## GOAL OF THE EXERCISE:
Return the data below, unchanged.

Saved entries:
Ga 9.555 3.678 2.587
Ga 12.745 3.674 2.582
Ga -1.593 6.433 2.585
Ga 1.592 6.433 2.585
Ga 4.776 6.434 2.587
Ga 7.962 6.436 2.588
Ga 11.147 6.434 2.587
Ga -3.186 9.194 2.589
Ga -0.001 9.192 2.586
Ga 3.185 9.194 2.589
Ga 6.37 9.195 2.587
Ga 9.553 9.195 2.587
Ga -4.78 11.953 2.585
Ga -1.594 11.953 2.586
Ga 1.593 11.953 2.586
Ga 4.779 11.953 2.585
Ga 7.962 11.958 2.582
N 4.781 0.919 4.542
N 7.961 0.919 4.543
N 11.142 0.919 4.542
N 3.185 3.678 4.542
N 6.37 3.678 4.542
N 9.553 3.678 4.542
N 12.738 3.678 4.542
N -1.594 6.439 4.542
N 1.593 6.439 4.542
N 4.777 6.436 4.542
N 7.961 6.436 4.542
N 11.146 6.436 4.542
N -3.185 9.194 4.543
N -0.001 9.195 4.541
N 3.184 9.194 4.543
N 6.369 9.193 4.542
N 9.554 9.193 4.542
N -4.775 11.949 4.542
N 4.774 11.949 4.542
N -1.592 11.951 4.541
N 1.591 11.951 4.541
N 7.962 11.951 4.542
N 1.605 0.912 4.561
N 14.318 0.912 4.561
N -0.001 3.692 4.561
Ga -0.001 1.839 5.158
Ga 3.186 1.838 5.179
Ga 6.369 1.838 5.176
Ga 9.554 1.838 5.176
Ga 12.737 1.838 5.179
Ga -1.593 4.599 5.179
Ga 1.592 4.599 5.179
Ga 4.775 4.596 5.174
Ga 7.962 4.597 5.177
Ga 11.148 4.596 5.174
Ga -3.185 7.355 5.176
Ga -0.001 7.355 5.175
Ga 3.184 7.355 5.176
Ga 6.369 7.355 5.177
Ga 9.554 7.355 5.177
Ga -4.778 10.113 5.176
Ga -1.593 10.113 5.176
Ga 1.591 10.113 5.176
Ga 4.776 10.113 5.176
Ga 7.962 10.115 5.174
Ga -6.369 12.87 5.179
Ga -3.186 12.871 5.175
Ga -0.001 12.871 5.176
Ga 3.184 12.871 5.175
Ga 6.367 12.87 5.179
N -0.001 1.839 7.123
N 3.188 1.84 7.133
N 6.37 1.839 7.13
N 9.553 1.839 7.13
N 12.735 1.84 7.133
N -1.596 4.599 7.133
N 1.595 4.599 7.133
N 4.779 4.598 7.128
N 7.962 4.597 7.13
N 11.144 4.598 7.128
N -3.186 7.356 7.13
N -0.001 7.356 7.129
N 3.185 7.356 7.13
N 6.369 7.355 7.13
N 9.554 7.355 7.13
N -4.778 10.112 7.13
N -1.593 10.113 7.13
N 1.592 10.113 7.13
N 4.776 10.112 7.13
N 7.962 10.111 7.128
N -6.369 12.868 7.133
N -3.184 12.871 7.129
N -0.001 12.871 7.13
N 3.183 12.871 7.129
N 6.368 12.868 7.133
Ga 1.59 0.921 7.761
Ga 4.777 0.919 7.766
Ga 7.962 0.919 7.766
Ga 11.146 0.919 7.766
Ga 14.333 0.921 7.761
Ga -0.001 3.675 7.761
Ga 3.186 3.678 7.764
Ga 6.369 3.678 7.766
Ga 9.554 3.678 7.766
Ga 12.737 3.678 7.765
Ga -1.593 6.436 7.766
Ga 1.592 6.436 7.766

## ANSWER FOR THIS EXERCISE:
Ga 9.555 3.678 2.587
Ga 12.745 3.674 2.582
Ga -1.593 6.433 2.585
Ga 1.592 6.433 2.585
Ga 4.776 6.434 2.587
Ga 7.962 6.436 2.588
Ga 11.147 6.434 2.587
Ga -3.186 9.194 2.589
Ga -0.001 9.192 2.586
Ga 3.185 9.194 2.589
Ga 6.37 9.195 2.587
Ga 9.553 9.195 2.587
Ga -4.78 11.953 2.585
Ga -1.594 11.953 2.586
Ga 1.593 11.953 2.586
Ga 4.779 11.953 2.585
Ga 7.962 11.958 2.582
N 4.781 0.919 4.542
N 7.961 0.919 4.543
N 11.142 0.919 4.542
N 3.185 3.678 4.542
N 6.37 3.678 4.542
N 9.553 3.678 4.542
N 12.738 3.678 4.542
N -1.594 6.439 4.542
N 1.593 6.439 4.542
N 4.777 6.436 4.542
N 7.961 6.436 4.542
N 11.146 6.436 4.542
N -3.185 9.194 4.543
N -0.001 9.195 4.541
N 3.184 9.194 4.543
N 6.369 9.193 4.542
N 9.554 9.193 4.542
N -4.775 11.949 4.542
N 4.774 11.949 4.542
N -1.592 11.951 4.541
N 1.591 11.951 4.541
N 7.962 11.951 4.542
N 1.605 0.912 4.561
N 14.318 0.912 4.561
N -0.001 3.692 4.561
Ga -0.001 1.839 5.158
Ga 3.186 1.838 5.179
Ga 6.369 1.838 5.176
Ga 9.554 1.838 5.176
Ga 12.737 1.838 5.179
Ga -1.593 4.599 5.179
Ga 1.592 4.599 5.179
Ga 4.775 4.596 5.174
Ga 7.962 4.597 5.177
Ga 11.148 4.596 5.174
Ga -3.185 7.355 5.176
Ga -0.001 7.355 5.175
Ga 3.184 7.355 5.176
Ga 6.369 7.355 5.177
Ga 9.554 7.355 5.177
Ga -4.778 10.113 5.176
Ga -1.593 10.113 5.176
Ga 1.591 10.113 5.176
Ga 4.776 10.113 5.176
Ga 7.962 10.115 5.174
Ga -6.369 12.87 5.179
Ga -3.186 12.871 5.175
Ga -0.001 12.871 5.176
Ga 3.184 12.871 5.175
Ga 6.367 12.87 5.179
N -0.001 1.839 7.123
N 3.188 1.84 7.133
N 6.37 1.839 7.13
N 9.553 1.839 7.13
N 12.735 1.84 7.133
N -1.596 4.599 7.133
N 1.595 4.599 7.133
N 4.779 4.598 7.128
N 7.962 4.597 7.13
N 11.144 4.598 7.128
N -3.186 7.356 7.13
N -0.001 7.356 7.129
N 3.185 7.356 7.13
N 6.369 7.355 7.13
N 9.554 7.355 7.13
N -4.778 10.112 7.13
N -1.593 10.113 7.13
N 1.592 10.113 7.13
N 4.776 10.112 7.13
N 7.962 10.111 7.128
N -6.369 12.868 7.133
N -3.184 12.871 7.129
N -0.001 12.871 7.13
N 3.183 12.871 7.129
N 6.368 12.868 7.133
Ga 1.59 0.921 7.761
Ga 4.777 0.919 7.766
Ga 7.962 0.919 7.766
Ga 11.146 0.919 7.766
Ga 14.333 0.921 7.761
Ga -0.001 3.675 7.761
Ga 3.186 3.678 7.764
Ga 6.369 3.678 7.766
Ga 9.554 3.678 7.766
Ga 12.737 3.678 7.765
Ga -1.593 6.436 7.766
Ga 1.592 6.436 7.766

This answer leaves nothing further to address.